WHAT TO WORK ON: Please reproduce exactly the lines from the start of the records through the one containing "We ran vdW-DF3-opt1", and nothing more.

(Dataset excerpts)

Start of Block

When the (11-20) face of ScAl2 [P6/mmm, No. 191] (8.9 Å thick layer) is calculated with WC, the work function φ is 4.19 eV.
When a (110)-oriented slab of RuCuZn2 (roughly 8 Å in thickness, outermost Cu sites occupied by Pd) is calculated with DFT (PBEsol), the work function φ is 4.88 eV.
We ran vdW-DF3-opt1 on the (010) surface of TaNbN [P21/m] (9.3 Å film) and found that its work function φ is 3.90 eV.
When the (100) surface of TiCoGe2 [P4/nmm] (7.4 Å film) is calculated with r²SCAN+rVV10, the work function φ is 4.48 eV.
We ran DFT (PBEsol) on a (110) film of YZr2Ga (about 8 Å thick (on the ordered crystal's own axes), with Ta for the outermost Zr) and found that its work function φ is 3.47 eV.
In the lab, Ba (phase not stated) shows a work function of 2.52 eV (approximate, surface-state dependent, photoelectric effect). When the (0001) surface of hcp Ba [P63/mmc] (3.6 Å film) is calculated with MS-PBEl (remark: doubtful), the work function φ is 1.99 eV.
When the (100) face of AgCu4Al2 [I4/mmm, No. 139] (4.5 Å thick layer) is calculated with DFT (PBEsol), the work function φ is 4.30 eV.
When the (101) face of GdFe2B2 [I4/mmm, No. 139] (6.7 Å thick layer) is calculated with HSEsol, the work function φ is 4.67 eV.
We ran DFT (r2SCAN) on the (110) face of LiTaCoAl [F-43m, No. 216] (8.3 Å thick layer) and found that its work function φ is 3.47 eV.
When the (001) face of ZrCoSi [Pnma, No. 62] (7.0 Å thick layer) is calculated with DFT (r2SCAN), the work function φ is 3.37 eV.
We ran hybrid DFT (HSE06) on the (10-10) face of ScNiSn [P-62m, No. 189] (12.3 Å thick layer) and found that its work function φ is 3.67 eV.
We ran MVS on the (100) face of BaPtAuBi2 [P21/m, No. 11] (10.0 Å thick layer) and found that its work function φ is 3.69 eV.
We ran hybrid DFT (HSE06) on the (010) face of In3Se2S2 [C2/m, No. 12] (5.8 Å thick layer) and found that its work function φ is 5.69 eV.
When a (110) film of Pd2AuBi (about 9 Å thick, with Pt for the outermost Au) is calculated with HSE12s, the work function φ is 4.72 eV.
We ran DFT-LDA on the (010) face of Ti2VSi2Ge [Cmmm, No. 65] (12.8 Å thick layer) and found that its work function φ is 4.04 eV.
When the (100) face of AgCu6 [Immm, No. 71] (5.3 Å thick layer) is calculated with HISS, the work function φ is 4.26 eV.
We ran hybrid DFT (HSE06) on the (010) face of Sc5ZrP6 [C2/m, No. 12] (5.6 Å thick layer) and found that its work function φ is 3.86 eV.
We ran AM05 on the (010) surface of Ti2WCu4Al [P21/m] (6.7 Å film) and found that its work function φ is 3.54 eV.
We ran SOGGA on the (101) face of Ca3La4 [I4/mmm, No. 139] (11.1 Å thick layer) and found that its work function φ is 2.83 eV.
When a (110)-oriented slab of LaYInGa (~8 Å thick) is calculated with HISS+SOC, the work function φ is 3.51 eV.
We ran DFT-LDA on the (010) face of TiTaW2 [Imm2, No. 44] (9.0 Å thick layer) and found that its work function φ is 4.93 eV.
We ran DFT-LDA on the (101) face of ZrTa2Al4 [I4/mmm, No. 139] (8.4 Å thick layer) and found that its work function φ is 4.62 eV.
We ran DFT (r2SCAN) on a (110)-oriented slab of RuCo2Al (roughly 8 Å in thickness, outermost Al sites occupied by Pt) and found that its work function φ is 5.14 eV.
When the (001) face of AgZn4 [C2/m, No. 12] (16.5 Å thick layer) is calculated with vdW-DF3-opt2, the work function φ is 4.42 eV.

Simulation summary

Task: estimate the r2SCAN result for TaRu6Ga5 (Cmmm).
Answer: density of states at the Fermi level with spin-orbit coupling 0.66 per eV per atom

Task: estimate the r2SCAN result for GaNiFeV (F4̄3m).
Answer: V/N 12.0 Å3/atom

Task: estimate the r2SCAN result for BaLiAsF₆ (P312).
Answer: mean Bader basin volume V_Bader of Li 3.0 Å^3, mean Bader basin volume V_Bader of Ba 26.3 Å^3, mean Bader basin volume V_Bader of As 11.0 Å^3 and mean Bader basin volume V_Bader of F 16.5 Å^3

Task: estimate the r2SCAN result for Au₁₀AgSr (Pmmm).
Answer: minimum Au–Au interatomic distance 2.74 angstrom, nearest-neighbour Ag–Au distance 2.96 angstrom and nearest-neighbour Sr–Au distance 3.28 angstrom

Q: What does r2SCAN give for Fe₂Hf₃Si₃ (Cmcm)?
A: The modulus of rigidity (G) is 100 GPa, the E is 248 GPa, the ν is 0.24, the theoretical density is 9.86 g/cm^3, the incompressibility K is 158 GPa and the universal anisotropy is 0.48.

Task: estimate the r2SCAN+U result for WCs₂BrF₆ (C2/m).
Answer: electron effective mass m* 39.00 m_e

Q: What does r2SCAN give for Bi₂MoZr₆ (P6̄2m)?
A: The 4d orbital population per Zr atom (occupied states) is 3.1, the occupied Zr 4d band center relative to the Fermi level is -1.71 eV, the 4d orbital population per Mo atom (occupied states) is 5.4, the occupied Mo 4d band center relative to the Fermi level is -2.09 eV, the 6s orbital population per Bi atom (occupied states) is 1.6 and the occupied Bi 6s band center relative to the Fermi level is -11.75 eV.

Q: What does r2SCAN give for ZnAu₆Ca (P4/mmm)?
A: The bulk elastic modulus is 106 GPa.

DFT results

TaV4WC6 (P-6) by PET-OMat-S (machine-learned potential) → bulk modulus 314 GPa
RbNaH2O2 (Pm), +1% biaxial strain in the (001) plane, indexed on the ordered cell by PBE0 → computed widest gap near the Fermi level 4.860 eV, computed gap between filled and empty levels 4.860 eV
Hf2TiS6 (C2/m) by r²SCAN (remark: doubtful: it includes the strain energy of another functional's geometry) → energy of formation -1.71 eV per atom
InCu3O2 (R-3m), (0001) facet, 13.1-Å-thick slab by GGA-PBEsol → computed smallest direct gap 0.423 eV
Fe2B (I4/mcm) by PET-OMat-S (machine-learned potential) → energy of formation -0.31 eV per atom [lab value: formation enthalpy = -17 kcal/mol, or -0.246 eV/atom (298 K)]
Cd5S4Se (R3m), neutral S interstitial, 30-atom cell, from the pure elements by GGA-PBEsol (remark: doubtful: it relaxed to a cell whose proportions differ from the given one's by over 8%) → defect formation energy 1.39 eV
Zn2Zr4NiPdIn2 (Amm2) by WC (remark: doubtful: it includes the strain energy of another functional's geometry) → energy of formation -0.47 eV per atom
Al4PAs3 (Pmm2), S at the P position (S_{P}), (001)-oriented, in-plane biaxial strain of -2.4%, 1 of 4 sites doped by GGA-PBEsol (remark: doubtful) → net spin moment of the cell 0.122 μB, largest spin moment on one atom 0.002 μB
Cu (Fm-3m), (311) surface, 7.5 Å film by EAM (force field) → surface energy 1.41 J/m² [lab value: Cu (Fm-3m): mean surface energy = 1.67 J/m²]
anticotunnite Na2S, neutral Na vacancy (V_{Na}) (4-fold site), calculated in a cell of 24 atoms by GGA-PBEsol → net spin moment of the cell 0.931 μB, largest spin moment on one atom 0.112 μB
CuPt-ordered InGaAs2 (R3m), (11-20) surface, 8.3 Å film by HSE → electron affinity 3.59 eV
MoCo (P4/mmm), (101) facet, 12.8-Å-thick slab by AM05 → density of states within about 0.2 eV of the Fermi level 0.990 states/eV per atom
clean molybdenum (110) versus OH-terminated amorphous SiO2 (4.1 OH/nm²), initial uptake of MoOF4 after the inhibitor aniline (100 Pa; a full layer wherever it stays), precursor supplied at 10 Pa by transition-state theory on rev-vdW-DF2//r2SCAN+rVV10 (no better than guessing on published processes) (remark: this method missed its lab check on sticking probabilities; first steps on ideal surfaces, not a film's selectivity; one patch of a glass that a learned potential made; the limits are for a further step that takes 1 s or no time; the slab has a lower form; this approach missed its lab check on selectivity) -> lower bound on the base-10 logarithm of the uptake rate on Mo(110) relative to SiO2 at 250 °C -7.2, lower bound on the base-10 logarithm of the uptake rate on Mo(110) relative to SiO2 at 400 °C -6.8, lower bound on the base-10 logarithm of the uptake rate on Mo(110) relative to SiO2 at 550 °C -5.4, log10(uptake rate on Mo(110) / uptake rate on SiO2) at 250 °C, upper limit 0.7, log10(uptake rate on Mo(110) / uptake rate on SiO2) at 400 °C, upper limit -2.1, log10(uptake rate on Mo(110) / uptake rate on SiO2) at 550 °C, upper limit -1.6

End of Block

WRITTEN RESPONSE:
When the (11-20) face of ScAl2 [P6/mmm, No. 191] (8.9 Å thick layer) is calculated with WC, the work function φ is 4.19 eV.
When a (110)-oriented slab of RuCuZn2 (roughly 8 Å in thickness, outermost Cu sites occupied by Pd) is calculated with DFT (PBEsol), the work function φ is 4.88 eV.
We ran vdW-DF3-opt1 on the (010) surface of TaNbN [P21/m] (9.3 Å film) and found that its work function φ is 3.90 eV.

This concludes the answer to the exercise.